§ TASK TO COMPLETE
Begin at the top of the records and copy each line exactly. The line containing "on the gallium" is the last one to include.
---------- ENTRIES PROVIDED
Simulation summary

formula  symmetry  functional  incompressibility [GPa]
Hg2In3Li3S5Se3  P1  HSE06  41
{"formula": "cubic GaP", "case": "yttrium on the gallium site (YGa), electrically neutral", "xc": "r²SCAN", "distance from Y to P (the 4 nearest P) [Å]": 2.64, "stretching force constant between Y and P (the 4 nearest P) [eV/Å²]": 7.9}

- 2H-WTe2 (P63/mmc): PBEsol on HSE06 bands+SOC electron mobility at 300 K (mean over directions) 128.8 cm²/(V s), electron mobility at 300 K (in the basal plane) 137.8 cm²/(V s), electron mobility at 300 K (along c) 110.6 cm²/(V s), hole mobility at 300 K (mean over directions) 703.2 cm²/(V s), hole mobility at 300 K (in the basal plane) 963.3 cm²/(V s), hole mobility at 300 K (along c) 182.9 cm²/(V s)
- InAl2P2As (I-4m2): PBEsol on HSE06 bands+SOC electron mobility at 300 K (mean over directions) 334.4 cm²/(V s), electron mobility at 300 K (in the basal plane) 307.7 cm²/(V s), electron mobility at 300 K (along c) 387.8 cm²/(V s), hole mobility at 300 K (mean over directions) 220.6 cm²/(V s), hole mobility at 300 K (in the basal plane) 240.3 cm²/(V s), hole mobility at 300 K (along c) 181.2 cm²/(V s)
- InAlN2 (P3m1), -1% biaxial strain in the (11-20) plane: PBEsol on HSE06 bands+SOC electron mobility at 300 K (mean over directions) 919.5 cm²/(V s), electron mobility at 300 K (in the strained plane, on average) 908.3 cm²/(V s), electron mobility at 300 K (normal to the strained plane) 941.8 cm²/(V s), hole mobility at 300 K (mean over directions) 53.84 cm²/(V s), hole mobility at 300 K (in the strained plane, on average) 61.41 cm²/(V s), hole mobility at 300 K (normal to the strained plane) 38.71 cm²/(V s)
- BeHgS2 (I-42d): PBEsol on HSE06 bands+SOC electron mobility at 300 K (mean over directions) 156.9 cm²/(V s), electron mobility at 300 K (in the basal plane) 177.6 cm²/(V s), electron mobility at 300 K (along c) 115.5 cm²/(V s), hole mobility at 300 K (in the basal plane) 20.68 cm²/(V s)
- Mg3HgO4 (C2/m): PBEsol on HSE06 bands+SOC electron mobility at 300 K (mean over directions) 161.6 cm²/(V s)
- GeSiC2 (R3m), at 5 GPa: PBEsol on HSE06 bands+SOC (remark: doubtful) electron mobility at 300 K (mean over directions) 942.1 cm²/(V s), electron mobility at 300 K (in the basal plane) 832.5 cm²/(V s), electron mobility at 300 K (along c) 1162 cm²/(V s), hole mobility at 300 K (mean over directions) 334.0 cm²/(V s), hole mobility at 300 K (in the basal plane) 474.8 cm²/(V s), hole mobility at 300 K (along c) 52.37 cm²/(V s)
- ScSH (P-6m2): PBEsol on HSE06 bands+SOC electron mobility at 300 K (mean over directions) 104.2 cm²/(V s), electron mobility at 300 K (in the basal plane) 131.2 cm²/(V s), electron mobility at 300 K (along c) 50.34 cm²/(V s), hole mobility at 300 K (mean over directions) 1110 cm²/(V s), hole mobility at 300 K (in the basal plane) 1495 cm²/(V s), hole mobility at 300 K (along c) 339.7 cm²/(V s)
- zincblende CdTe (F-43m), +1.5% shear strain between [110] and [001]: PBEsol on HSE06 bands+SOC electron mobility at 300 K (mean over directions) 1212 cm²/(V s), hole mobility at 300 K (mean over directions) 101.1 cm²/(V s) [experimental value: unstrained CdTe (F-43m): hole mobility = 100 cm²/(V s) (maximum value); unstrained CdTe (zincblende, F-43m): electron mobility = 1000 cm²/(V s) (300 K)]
--------------------
§ YOUR SOLUTION
Simulation summary

formula  symmetry  functional  incompressibility [GPa]
Hg2In3Li3S5Se3  P1  HSE06  41
{"formula": "cubic GaP", "case": "yttrium on the gallium site (YGa), electrically neutral", "xc": "r²SCAN", "distance from Y to P (the 4 nearest P) [Å]": 2.64, "stretching force constant between Y and P (the 4 nearest P) [eV/Å²]": 7.9}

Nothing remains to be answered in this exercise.